**What is being asked:**
Output the opening lines of the records exactly. End with the line that contains "The predicted bulk-to-interface".

(Stored data)
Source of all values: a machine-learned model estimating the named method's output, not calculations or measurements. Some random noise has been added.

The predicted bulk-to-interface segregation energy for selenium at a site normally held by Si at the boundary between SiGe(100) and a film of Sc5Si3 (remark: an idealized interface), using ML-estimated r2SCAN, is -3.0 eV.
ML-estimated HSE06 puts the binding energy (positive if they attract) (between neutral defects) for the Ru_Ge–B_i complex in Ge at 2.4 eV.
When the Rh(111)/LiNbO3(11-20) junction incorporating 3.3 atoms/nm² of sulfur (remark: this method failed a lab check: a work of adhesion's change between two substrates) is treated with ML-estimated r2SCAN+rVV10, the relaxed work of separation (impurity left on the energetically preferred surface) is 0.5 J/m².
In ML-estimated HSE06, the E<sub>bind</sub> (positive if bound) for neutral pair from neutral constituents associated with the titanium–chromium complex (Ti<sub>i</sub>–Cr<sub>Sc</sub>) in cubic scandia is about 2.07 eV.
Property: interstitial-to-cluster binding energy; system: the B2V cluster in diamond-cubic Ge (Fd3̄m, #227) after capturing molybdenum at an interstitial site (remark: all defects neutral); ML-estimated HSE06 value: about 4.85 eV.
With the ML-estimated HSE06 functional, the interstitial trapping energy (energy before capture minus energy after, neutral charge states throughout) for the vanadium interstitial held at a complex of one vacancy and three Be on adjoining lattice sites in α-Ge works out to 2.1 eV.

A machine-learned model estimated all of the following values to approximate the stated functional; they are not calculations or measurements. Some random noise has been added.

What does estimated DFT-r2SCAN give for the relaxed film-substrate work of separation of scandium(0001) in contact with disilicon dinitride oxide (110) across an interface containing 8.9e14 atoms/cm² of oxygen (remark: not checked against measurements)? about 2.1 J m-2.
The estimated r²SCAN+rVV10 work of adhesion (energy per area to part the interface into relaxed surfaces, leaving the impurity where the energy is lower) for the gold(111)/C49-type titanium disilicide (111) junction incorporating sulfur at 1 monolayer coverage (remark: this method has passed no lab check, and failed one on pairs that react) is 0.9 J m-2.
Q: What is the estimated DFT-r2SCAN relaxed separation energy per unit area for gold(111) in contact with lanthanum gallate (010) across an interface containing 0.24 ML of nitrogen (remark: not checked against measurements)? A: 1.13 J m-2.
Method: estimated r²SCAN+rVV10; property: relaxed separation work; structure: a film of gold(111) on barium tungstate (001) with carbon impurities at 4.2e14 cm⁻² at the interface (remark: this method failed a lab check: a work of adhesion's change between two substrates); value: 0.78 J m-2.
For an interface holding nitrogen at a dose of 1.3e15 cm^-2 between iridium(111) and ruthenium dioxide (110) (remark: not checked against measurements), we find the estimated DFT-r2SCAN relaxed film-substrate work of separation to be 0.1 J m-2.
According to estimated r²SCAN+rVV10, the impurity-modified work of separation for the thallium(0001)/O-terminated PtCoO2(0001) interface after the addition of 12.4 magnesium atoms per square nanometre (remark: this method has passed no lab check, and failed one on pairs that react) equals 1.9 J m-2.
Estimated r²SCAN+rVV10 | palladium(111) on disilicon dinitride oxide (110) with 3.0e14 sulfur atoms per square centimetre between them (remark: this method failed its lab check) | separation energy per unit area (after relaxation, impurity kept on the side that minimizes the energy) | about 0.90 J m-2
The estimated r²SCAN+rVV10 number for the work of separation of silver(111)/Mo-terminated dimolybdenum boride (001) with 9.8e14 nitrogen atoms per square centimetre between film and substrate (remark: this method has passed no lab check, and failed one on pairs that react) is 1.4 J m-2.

**Completed task:**
Source of all values: a machine-learned model estimating the named method's output, not calculations or measurements. Some random noise has been added.

The predicted bulk-to-interface segregation energy for selenium at a site normally held by Si at the boundary between SiGe(100) and a film of Sc5Si3 (remark: an idealized interface), using ML-estimated r2SCAN, is -3.0 eV.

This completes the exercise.